**Task requirements**. Which lines run from the one containing "Values estimated by" to the end of the entries? Copy them exactly, both ends included, and give nothing else.

**Input data**.
{"formula": "glassy Se0.42Ge0.31Sb0.27", "xc": "ML-r2SCAN with HSE06's shift", "remark": "a learned potential made the glass; this method failed a lab check", "estimated band gap energy by the Tauc method [eV]": 0.63}
{"formula": "glassy silicon lanthanum zirconium oxynitride (La/(Si+La+Zr) = 0.22, Zr/(Si+La+Zr) = 0.12, N/(N+O) = 0.35)", "xc": "ML-r2SCAN with HSE06's shift", "remark": "a learned potential made the glass; this method failed a lab check", "estimated band gap energy by the Tauc method [eV]": 4.16}
{"formula": "amorphous Si75Al25 oxynitride with 44% N", "xc": "ML-r2SCAN with HSE06's shift", "remark": "a learned potential made the glass; this method failed a lab check", "estimated band gap energy by the Tauc method [eV]": 5.31}
{"formula": "glassy silicon zirconium oxynitride (Zr/(Si+Zr) = 0.23, N/(N+O) = 0.3)", "xc": "ML-r2SCAN with HSE06's shift", "remark": "a learned potential made the glass; this method failed a lab check", "estimated band gap energy by the Tauc method [eV]": 4.10}
{"formula": "amorphous Al71La29 oxide", "xc": "ML-r2SCAN with HSE06's shift", "remark": "a learned potential made the glass; this method failed a lab check", "estimated band gap energy by the Tauc method [eV]": 6.05}
{"formula": "glassy Hf0.56W0.19La0.14B0.11O2.06", "xc": "ML-r2SCAN with HSE06's shift", "remark": "a learned potential made the glass; this method failed a lab check", "estimated band gap energy by the Tauc method [eV]": 4.31}
{"formula": "amorphous Bi46Ta27Hf27 oxide", "xc": "ML-r2SCAN with HSE06's shift", "remark": "a learned potential made the glass; this method failed a lab check", "estimated band gap energy by the Tauc method [eV]": 3.86}
{"formula": "amorphous Hf81Al14Ti5 oxide", "xc": "ML-r2SCAN with HSE06's shift", "remark": "a learned potential made the glass; this method failed a lab check", "estimated band gap energy by the Tauc method [eV]": 4.58}
{"formula": "non-crystalline Cu31As47Te22 (at.%)", "xc": "ML-r2SCAN with HSE06's shift", "remark": "a learned potential made the glass; this method failed a lab check", "estimated band gap energy by the Tauc method [eV]": 0.92}
{"formula": "amorphous Si73Al23Ca4 oxide", "xc": "ML-r2SCAN with HSE06's shift", "remark": "a learned potential made the glass; this method failed a lab check", "estimated band gap energy by the Tauc method [eV]": 6.89}
{"formula": "glassy Hf0.51Y0.42Ti0.07O1.79", "xc": "ML-r2SCAN with HSE06's shift", "remark": "a learned potential made the glass; this method failed a lab check", "estimated band gap energy by the Tauc method [eV]": 4.59}
{"formula": "glassy silicon phosphorus tantalum oxynitride (P/(Si+P+Ta) = 0.24, Ta/(Si+P+Ta) = 0.19, N/(N+O) = 0.2)", "xc": "ML-r2SCAN with HSE06's shift", "remark": "a learned potential made the glass; this method failed a lab check", "estimated band gap energy by the Tauc method [eV]": 4.21}
{"formula": "glassy Te0.48Ge0.34Se0.11Sb0.07", "xc": "ML-r2SCAN with HSE06's shift", "remark": "a learned potential made the glass; this method failed a lab check", "estimated band gap energy by the Tauc method [eV]": 0.54}
{"formula": "glassy Hf0.51Ti0.29Zr0.2O2", "xc": "ML-r2SCAN with HSE06's shift", "remark": "a learned potential made the glass; this method failed a lab check", "estimated band gap energy by the Tauc method [eV]": 4.33}
{"formula": "amorphous Nb61Hf21B18 oxide", "xc": "ML-r2SCAN with HSE06's shift", "remark": "a learned potential made the glass; this method failed a lab check", "estimated band gap energy by the Tauc method [eV]": 4.29}
{"formula": "glassy Hf0.7Y0.23Al0.07O1.85", "xc": "ML-r2SCAN with HSE06's shift", "remark": "a learned potential made the glass; this method failed a lab check", "estimated band gap energy by the Tauc method [eV]": 5.53}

Values estimated by a neural network for materials that may not exist (not simulated directly).

CuCrO2(01-12) (R-3m)/PbTiO3(100) (P4mm) interface by ML-r2SCAN+rVV10 (remark: this method failed a lab check) → W_sep 1.81 J m⁻²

Ti3Re2Cd (space group P4/mmm) by ML-rev-vdW-DF2 => estimated electronic band gap 0.00 eV
interface of In0.125Al0.8125Ga0.0625N with In0.0625Al0.3125Ga0.625N, coherently strained to (0001)-oriented AlN by ML-HSE06 + SOC (remark: this method failed a lab check) => hole barrier from In0.125Al0.8125Ga0.0625N into In0.0625Al0.3125Ga0.625N -0.34 eV
AlSb(110) contacted by Ta2AlC by ML-r²SCAN with HSE06 band edges (remark: this method failed a lab check) => Schottky barrier Φ_n 0.66 eV
CaSiO3 (calcium metasilicate) (space group P21/c), Gd-on-Ca substitution by ML-DD-RSH-CAM (remark: further charges may be stable; 4f levels left out) => charge-state transition level (−/0) referenced to the VBM 8.31 eV
YWN3 (space group C2/c) by ML-r2SCAN meta-GGA => ε_s 15.0
LiNdTiO4 (space group P4/nmm) by ML-r2SCAN meta-GGA => ε_s 21.6
Ti2InC MAX phase, neutral C monovacancy, C-rich chemical potentials by ML-r2SCAN meta-GGA => formation energy 3.77 eV
amorphous La2O3–Ga2O3–Ta2O5 (52 mol% La2O3, 38 mol% Ga2O3, 10 mol% Ta2O5) by an ML model of a learned potential => density 5.78 g/cm3
amorphous HfO2–Al2O3–MgO (80.6 mol% HfO2, 7.5 mol% Al2O3, 11.8 mol% MgO) by ML-r²SCAN+rVV10 (remark: a learned potential made the glass) => E_form -3.61 eV atom⁻¹
AgSbTeSe (space group Pnma) by ML-HSE06 hybrid DFT => estimated electronic band gap 1.09 eV
Sr2RhTaO6 (space group P21/m) by ML-HSE06 hybrid DFT => ion-clamped dielectric constant 5.19
C22H30N2O12 (space group P-1), native O interstitial by ML-r²SCAN with HSE06 band edges (remark: further charges may be stable) => charge-state transition level (0/+) referenced to the VBM 0.66 eV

**Task output**.
Values estimated by a neural network for materials that may not exist (not simulated directly).

CuCrO2(01-12) (R-3m)/PbTiO3(100) (P4mm) interface by ML-r2SCAN+rVV10 (remark: this method failed a lab check) → W_sep 1.81 J m⁻²

Ti3Re2Cd (space group P4/mmm) by ML-rev-vdW-DF2 => estimated electronic band gap 0.00 eV
interface of In0.125Al0.8125Ga0.0625N with In0.0625Al0.3125Ga0.625N, coherently strained to (0001)-oriented AlN by ML-HSE06 + SOC (remark: this method failed a lab check) => hole barrier from In0.125Al0.8125Ga0.0625N into In0.0625Al0.3125Ga0.625N -0.34 eV
AlSb(110) contacted by Ta2AlC by ML-r²SCAN with HSE06 band edges (remark: this method failed a lab check) => Schottky barrier Φ_n 0.66 eV
CaSiO3 (calcium metasilicate) (space group P21/c), Gd-on-Ca substitution by ML-DD-RSH-CAM (remark: further charges may be stable; 4f levels left out) => charge-state transition level (−/0) referenced to the VBM 8.31 eV
YWN3 (space group C2/c) by ML-r2SCAN meta-GGA => ε_s 15.0
LiNdTiO4 (space group P4/nmm) by ML-r2SCAN meta-GGA => ε_s 21.6
Ti2InC MAX phase, neutral C monovacancy, C-rich chemical potentials by ML-r2SCAN meta-GGA => formation energy 3.77 eV
amorphous La2O3–Ga2O3–Ta2O5 (52 mol% La2O3, 38 mol% Ga2O3, 10 mol% Ta2O5) by an ML model of a learned potential => density 5.78 g/cm3
amorphous HfO2–Al2O3–MgO (80.6 mol% HfO2, 7.5 mol% Al2O3, 11.8 mol% MgO) by ML-r²SCAN+rVV10 (remark: a learned potential made the glass) => E_form -3.61 eV atom⁻¹
AgSbTeSe (space group Pnma) by ML-HSE06 hybrid DFT => estimated electronic band gap 1.09 eV
Sr2RhTaO6 (space group P21/m) by ML-HSE06 hybrid DFT => ion-clamped dielectric constant 5.19
C22H30N2O12 (space group P-1), native O interstitial by ML-r²SCAN with HSE06 band edges (remark: further charges may be stable) => charge-state transition level (0/+) referenced to the VBM 0.66 eV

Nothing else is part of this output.